Try it
Whenever a line in the listing contains "with", copy that line.

Source information
========================

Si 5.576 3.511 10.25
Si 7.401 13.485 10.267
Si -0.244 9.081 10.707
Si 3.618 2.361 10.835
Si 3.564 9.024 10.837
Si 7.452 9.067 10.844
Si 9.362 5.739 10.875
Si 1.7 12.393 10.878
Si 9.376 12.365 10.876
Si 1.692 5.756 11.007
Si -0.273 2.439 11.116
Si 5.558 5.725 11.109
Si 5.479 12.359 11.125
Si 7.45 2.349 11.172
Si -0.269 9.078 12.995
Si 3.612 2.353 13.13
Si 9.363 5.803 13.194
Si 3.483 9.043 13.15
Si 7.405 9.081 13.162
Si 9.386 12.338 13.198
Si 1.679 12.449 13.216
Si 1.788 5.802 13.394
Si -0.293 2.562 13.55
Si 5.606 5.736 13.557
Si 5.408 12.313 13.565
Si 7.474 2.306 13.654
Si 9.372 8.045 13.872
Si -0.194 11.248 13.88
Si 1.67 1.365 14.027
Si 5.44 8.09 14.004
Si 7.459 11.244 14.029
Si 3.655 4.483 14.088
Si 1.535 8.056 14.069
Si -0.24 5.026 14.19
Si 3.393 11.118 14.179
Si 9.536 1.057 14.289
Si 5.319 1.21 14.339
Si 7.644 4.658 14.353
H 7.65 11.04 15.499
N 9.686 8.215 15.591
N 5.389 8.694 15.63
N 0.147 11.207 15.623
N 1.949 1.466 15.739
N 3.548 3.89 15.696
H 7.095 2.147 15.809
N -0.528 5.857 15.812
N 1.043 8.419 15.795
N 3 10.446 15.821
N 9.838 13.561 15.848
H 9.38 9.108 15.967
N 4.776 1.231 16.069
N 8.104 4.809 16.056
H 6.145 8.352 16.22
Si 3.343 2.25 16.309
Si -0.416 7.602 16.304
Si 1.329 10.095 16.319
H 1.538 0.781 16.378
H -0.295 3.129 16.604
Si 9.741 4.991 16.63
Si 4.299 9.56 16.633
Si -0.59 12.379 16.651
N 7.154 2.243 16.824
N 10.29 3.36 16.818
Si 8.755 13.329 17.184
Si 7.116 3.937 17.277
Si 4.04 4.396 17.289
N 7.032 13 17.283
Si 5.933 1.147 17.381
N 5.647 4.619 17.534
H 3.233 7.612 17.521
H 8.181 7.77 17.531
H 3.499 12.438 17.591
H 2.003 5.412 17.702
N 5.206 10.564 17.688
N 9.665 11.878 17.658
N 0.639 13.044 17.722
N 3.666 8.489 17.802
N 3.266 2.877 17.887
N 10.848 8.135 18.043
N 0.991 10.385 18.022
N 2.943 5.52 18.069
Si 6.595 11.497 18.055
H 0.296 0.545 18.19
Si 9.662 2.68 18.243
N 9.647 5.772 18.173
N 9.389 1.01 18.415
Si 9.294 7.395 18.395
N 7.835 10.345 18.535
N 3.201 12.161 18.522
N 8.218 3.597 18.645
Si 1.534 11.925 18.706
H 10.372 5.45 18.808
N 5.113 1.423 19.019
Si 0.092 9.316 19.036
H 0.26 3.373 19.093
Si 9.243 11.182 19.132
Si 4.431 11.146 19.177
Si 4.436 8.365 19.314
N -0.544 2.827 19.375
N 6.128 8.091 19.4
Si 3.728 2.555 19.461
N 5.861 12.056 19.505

========================

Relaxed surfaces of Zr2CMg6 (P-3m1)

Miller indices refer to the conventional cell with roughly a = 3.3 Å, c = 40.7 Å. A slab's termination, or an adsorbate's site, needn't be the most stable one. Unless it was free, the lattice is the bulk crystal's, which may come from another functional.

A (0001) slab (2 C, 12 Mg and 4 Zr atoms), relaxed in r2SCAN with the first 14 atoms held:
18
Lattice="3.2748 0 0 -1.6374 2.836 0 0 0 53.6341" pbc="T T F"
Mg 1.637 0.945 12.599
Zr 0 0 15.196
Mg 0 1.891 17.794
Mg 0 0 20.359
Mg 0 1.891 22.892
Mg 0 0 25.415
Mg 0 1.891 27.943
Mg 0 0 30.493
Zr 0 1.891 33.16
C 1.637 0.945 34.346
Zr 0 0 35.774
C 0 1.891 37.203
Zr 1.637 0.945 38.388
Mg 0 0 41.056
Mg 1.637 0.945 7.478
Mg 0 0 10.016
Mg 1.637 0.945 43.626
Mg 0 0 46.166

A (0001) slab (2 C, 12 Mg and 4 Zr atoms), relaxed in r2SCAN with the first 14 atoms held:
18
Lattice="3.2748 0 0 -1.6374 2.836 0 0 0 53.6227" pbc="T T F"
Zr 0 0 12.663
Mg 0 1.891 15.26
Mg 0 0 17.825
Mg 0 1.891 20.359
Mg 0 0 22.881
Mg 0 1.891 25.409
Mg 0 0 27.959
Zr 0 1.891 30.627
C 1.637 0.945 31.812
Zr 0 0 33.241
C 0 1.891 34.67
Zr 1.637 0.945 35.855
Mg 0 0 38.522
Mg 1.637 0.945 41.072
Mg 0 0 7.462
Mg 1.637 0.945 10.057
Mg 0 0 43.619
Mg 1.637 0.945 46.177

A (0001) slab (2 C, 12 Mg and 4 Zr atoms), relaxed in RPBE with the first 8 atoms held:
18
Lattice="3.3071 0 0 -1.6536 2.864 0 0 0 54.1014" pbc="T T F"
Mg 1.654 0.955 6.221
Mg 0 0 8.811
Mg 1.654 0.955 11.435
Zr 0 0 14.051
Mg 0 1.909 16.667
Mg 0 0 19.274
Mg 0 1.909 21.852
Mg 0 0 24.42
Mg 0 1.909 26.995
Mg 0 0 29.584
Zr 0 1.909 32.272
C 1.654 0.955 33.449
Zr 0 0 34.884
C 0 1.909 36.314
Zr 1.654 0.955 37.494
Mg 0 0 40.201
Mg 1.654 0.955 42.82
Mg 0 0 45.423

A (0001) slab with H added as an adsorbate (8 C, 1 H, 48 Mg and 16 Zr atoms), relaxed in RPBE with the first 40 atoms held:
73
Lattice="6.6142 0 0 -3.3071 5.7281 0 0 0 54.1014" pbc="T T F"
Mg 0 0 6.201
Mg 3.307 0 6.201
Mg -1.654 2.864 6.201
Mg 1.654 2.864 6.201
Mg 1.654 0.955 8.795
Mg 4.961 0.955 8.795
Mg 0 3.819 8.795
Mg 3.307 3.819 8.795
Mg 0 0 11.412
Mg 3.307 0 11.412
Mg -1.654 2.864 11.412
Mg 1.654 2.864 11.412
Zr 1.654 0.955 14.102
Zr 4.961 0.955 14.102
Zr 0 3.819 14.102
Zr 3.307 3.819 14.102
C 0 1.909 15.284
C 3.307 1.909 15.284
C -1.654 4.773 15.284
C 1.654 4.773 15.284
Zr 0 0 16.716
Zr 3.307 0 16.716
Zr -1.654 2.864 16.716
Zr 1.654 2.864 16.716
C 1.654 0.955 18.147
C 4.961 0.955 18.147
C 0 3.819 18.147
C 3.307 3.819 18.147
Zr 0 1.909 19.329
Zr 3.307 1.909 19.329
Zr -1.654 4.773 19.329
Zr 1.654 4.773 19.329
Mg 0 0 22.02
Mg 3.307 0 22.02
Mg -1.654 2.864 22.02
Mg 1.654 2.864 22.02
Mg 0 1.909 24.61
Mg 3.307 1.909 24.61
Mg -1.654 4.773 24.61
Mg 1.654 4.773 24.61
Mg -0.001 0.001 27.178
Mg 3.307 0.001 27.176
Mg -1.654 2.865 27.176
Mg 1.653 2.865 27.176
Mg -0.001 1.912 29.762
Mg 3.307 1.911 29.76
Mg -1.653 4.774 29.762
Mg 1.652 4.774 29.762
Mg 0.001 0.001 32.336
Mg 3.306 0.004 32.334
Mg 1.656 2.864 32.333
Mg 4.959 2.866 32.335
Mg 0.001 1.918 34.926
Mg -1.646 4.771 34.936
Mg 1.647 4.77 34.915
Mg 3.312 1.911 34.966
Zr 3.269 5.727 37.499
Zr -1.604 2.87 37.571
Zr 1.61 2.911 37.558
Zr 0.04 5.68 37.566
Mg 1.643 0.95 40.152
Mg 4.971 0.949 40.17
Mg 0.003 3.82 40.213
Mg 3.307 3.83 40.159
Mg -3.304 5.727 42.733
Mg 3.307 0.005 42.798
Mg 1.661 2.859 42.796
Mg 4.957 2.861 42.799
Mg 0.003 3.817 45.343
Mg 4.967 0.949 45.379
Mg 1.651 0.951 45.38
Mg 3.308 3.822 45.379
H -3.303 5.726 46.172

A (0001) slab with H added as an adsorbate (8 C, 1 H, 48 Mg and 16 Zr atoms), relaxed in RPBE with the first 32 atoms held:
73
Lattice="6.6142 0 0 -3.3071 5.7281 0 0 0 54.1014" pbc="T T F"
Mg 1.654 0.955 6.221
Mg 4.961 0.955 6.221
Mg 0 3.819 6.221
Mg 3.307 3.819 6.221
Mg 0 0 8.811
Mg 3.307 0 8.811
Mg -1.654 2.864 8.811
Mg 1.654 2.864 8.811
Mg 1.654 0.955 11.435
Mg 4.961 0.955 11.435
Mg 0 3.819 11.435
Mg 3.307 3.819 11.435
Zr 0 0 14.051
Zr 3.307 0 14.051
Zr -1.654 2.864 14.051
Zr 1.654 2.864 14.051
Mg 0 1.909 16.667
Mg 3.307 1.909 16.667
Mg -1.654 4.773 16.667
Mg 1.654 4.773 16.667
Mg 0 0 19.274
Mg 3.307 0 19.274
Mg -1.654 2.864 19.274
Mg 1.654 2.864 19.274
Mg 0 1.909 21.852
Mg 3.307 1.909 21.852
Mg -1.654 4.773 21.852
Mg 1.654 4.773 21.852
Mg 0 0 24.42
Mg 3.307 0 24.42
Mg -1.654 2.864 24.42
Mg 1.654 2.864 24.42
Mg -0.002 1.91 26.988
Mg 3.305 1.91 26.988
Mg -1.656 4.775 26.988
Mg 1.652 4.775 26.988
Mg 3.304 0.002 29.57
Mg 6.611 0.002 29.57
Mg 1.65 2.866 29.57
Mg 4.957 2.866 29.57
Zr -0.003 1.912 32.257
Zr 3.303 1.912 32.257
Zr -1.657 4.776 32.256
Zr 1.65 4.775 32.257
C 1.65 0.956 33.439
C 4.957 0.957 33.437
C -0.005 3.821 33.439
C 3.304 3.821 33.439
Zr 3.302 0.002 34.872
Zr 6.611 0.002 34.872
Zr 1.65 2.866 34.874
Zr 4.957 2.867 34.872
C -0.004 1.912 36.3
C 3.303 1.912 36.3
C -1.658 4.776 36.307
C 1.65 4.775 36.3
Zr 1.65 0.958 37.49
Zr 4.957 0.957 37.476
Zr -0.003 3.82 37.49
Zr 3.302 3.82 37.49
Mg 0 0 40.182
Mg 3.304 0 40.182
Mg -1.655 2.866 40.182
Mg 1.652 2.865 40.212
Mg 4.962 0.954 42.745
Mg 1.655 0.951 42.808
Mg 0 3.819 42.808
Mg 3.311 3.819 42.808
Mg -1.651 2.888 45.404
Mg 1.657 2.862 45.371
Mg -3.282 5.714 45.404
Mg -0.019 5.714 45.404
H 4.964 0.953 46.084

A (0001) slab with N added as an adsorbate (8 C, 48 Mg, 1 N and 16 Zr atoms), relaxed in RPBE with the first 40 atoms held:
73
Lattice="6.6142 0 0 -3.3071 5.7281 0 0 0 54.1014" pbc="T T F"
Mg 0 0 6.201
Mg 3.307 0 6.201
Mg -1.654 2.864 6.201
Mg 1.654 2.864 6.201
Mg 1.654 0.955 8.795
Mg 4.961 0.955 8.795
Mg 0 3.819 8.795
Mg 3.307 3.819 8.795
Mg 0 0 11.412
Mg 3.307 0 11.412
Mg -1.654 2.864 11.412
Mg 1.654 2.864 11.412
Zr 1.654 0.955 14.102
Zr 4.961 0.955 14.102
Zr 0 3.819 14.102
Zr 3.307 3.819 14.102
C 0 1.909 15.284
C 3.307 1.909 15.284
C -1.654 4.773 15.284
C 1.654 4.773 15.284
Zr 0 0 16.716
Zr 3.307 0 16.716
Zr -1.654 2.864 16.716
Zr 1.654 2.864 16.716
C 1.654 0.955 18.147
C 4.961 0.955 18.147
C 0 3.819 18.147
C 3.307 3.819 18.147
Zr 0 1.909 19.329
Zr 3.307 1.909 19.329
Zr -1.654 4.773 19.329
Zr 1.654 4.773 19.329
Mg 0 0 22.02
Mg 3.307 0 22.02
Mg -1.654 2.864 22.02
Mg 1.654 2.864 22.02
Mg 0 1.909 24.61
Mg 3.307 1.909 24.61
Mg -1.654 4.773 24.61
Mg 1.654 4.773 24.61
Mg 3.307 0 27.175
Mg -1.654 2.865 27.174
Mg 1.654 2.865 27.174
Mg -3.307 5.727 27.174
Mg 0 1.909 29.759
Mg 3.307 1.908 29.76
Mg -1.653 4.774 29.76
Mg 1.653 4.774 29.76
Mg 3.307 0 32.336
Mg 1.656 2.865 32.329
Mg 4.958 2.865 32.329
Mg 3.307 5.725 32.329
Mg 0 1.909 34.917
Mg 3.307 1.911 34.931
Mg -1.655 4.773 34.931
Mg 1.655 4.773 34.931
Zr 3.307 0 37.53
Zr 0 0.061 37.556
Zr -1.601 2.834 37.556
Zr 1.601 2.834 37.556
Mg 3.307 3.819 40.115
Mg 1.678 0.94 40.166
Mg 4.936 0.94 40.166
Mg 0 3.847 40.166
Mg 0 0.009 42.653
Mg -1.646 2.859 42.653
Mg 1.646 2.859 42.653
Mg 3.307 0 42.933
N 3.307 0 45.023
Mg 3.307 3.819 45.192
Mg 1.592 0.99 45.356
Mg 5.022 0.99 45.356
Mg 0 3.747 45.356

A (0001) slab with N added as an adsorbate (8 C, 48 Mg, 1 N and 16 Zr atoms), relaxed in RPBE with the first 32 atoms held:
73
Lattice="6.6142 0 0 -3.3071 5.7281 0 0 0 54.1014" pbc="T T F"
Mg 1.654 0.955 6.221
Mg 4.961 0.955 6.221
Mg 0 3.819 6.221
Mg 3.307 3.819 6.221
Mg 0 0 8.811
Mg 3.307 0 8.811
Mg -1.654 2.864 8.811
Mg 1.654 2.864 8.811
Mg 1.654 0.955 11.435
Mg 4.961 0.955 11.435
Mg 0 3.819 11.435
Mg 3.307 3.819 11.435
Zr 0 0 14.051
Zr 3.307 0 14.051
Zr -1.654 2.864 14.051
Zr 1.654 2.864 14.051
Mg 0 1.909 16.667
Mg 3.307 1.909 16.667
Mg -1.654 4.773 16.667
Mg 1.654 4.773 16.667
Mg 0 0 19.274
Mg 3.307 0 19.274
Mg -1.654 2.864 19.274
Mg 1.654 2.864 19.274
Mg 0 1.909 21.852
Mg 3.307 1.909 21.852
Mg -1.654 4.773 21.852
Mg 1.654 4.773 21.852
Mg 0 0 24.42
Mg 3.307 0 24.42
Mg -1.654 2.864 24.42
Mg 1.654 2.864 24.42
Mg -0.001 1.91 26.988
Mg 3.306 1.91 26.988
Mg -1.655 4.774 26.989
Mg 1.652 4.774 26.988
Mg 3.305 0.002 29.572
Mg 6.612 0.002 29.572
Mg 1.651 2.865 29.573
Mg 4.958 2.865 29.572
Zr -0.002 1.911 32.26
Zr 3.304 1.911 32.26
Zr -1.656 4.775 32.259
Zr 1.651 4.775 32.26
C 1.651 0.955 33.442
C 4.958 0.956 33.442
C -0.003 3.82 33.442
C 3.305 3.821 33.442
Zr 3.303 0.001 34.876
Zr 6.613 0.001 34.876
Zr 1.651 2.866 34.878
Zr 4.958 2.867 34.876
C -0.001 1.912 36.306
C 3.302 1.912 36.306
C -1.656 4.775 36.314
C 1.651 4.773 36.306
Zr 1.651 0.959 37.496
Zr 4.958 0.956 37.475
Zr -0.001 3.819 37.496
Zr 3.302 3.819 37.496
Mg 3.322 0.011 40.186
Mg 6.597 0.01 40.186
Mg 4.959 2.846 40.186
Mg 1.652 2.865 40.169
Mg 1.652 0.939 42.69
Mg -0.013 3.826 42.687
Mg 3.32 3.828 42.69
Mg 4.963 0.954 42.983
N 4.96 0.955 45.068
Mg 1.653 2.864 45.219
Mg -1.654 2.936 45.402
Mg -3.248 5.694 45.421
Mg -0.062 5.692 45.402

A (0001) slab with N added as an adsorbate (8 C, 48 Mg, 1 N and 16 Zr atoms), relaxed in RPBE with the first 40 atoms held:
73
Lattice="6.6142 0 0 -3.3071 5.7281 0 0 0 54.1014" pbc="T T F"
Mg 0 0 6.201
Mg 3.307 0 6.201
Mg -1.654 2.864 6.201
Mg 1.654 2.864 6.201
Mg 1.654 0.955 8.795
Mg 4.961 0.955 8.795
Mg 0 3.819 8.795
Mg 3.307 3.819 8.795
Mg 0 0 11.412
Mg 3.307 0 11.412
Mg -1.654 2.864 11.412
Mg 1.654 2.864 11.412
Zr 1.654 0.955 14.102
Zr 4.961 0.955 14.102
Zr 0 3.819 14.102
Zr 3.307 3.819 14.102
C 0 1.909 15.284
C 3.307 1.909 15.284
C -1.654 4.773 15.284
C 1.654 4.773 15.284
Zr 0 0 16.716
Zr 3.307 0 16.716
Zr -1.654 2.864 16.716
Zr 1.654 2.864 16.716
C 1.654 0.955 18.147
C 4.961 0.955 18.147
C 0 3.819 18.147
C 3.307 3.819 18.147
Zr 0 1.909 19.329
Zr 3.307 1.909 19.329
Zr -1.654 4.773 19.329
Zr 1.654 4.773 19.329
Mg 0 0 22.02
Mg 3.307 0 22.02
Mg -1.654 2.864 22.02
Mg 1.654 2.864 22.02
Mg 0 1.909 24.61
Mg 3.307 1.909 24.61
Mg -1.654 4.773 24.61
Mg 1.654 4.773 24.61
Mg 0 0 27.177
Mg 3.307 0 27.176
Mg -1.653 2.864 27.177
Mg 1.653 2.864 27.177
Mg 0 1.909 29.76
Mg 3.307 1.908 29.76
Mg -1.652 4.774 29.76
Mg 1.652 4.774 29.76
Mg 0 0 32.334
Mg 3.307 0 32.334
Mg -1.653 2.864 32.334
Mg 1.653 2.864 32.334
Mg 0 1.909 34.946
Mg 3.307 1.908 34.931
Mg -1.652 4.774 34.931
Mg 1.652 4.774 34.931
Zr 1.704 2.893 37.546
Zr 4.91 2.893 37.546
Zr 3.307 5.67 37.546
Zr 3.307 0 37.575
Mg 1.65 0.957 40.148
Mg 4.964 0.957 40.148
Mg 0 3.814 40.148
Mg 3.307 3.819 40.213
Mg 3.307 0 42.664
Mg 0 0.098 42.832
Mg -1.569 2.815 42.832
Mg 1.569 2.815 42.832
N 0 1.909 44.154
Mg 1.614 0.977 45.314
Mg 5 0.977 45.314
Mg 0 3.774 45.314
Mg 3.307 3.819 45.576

========================

The completed task
Miller indices refer to the conventional cell with roughly a = 3.3 Å, c = 40.7 Å. A slab's termination, or an adsorbate's site, needn't be the most stable one. Unless it was free, the lattice is the bulk crystal's, which may come from another functional.
A (0001) slab (2 C, 12 Mg and 4 Zr atoms), relaxed in r2SCAN with the first 14 atoms held:
A (0001) slab (2 C, 12 Mg and 4 Zr atoms), relaxed in r2SCAN with the first 14 atoms held:
A (0001) slab (2 C, 12 Mg and 4 Zr atoms), relaxed in RPBE with the first 8 atoms held:
A (0001) slab with H added as an adsorbate (8 C, 1 H, 48 Mg and 16 Zr atoms), relaxed in RPBE with the first 40 atoms held:
A (0001) slab with H added as an adsorbate (8 C, 1 H, 48 Mg and 16 Zr atoms), relaxed in RPBE with the first 32 atoms held:
A (0001) slab with N added as an adsorbate (8 C, 48 Mg, 1 N and 16 Zr atoms), relaxed in RPBE with the first 40 atoms held:
A (0001) slab with N added as an adsorbate (8 C, 48 Mg, 1 N and 16 Zr atoms), relaxed in RPBE with the first 32 atoms held:
A (0001) slab with N added as an adsorbate (8 C, 48 Mg, 1 N and 16 Zr atoms), relaxed in RPBE with the first 40 atoms held:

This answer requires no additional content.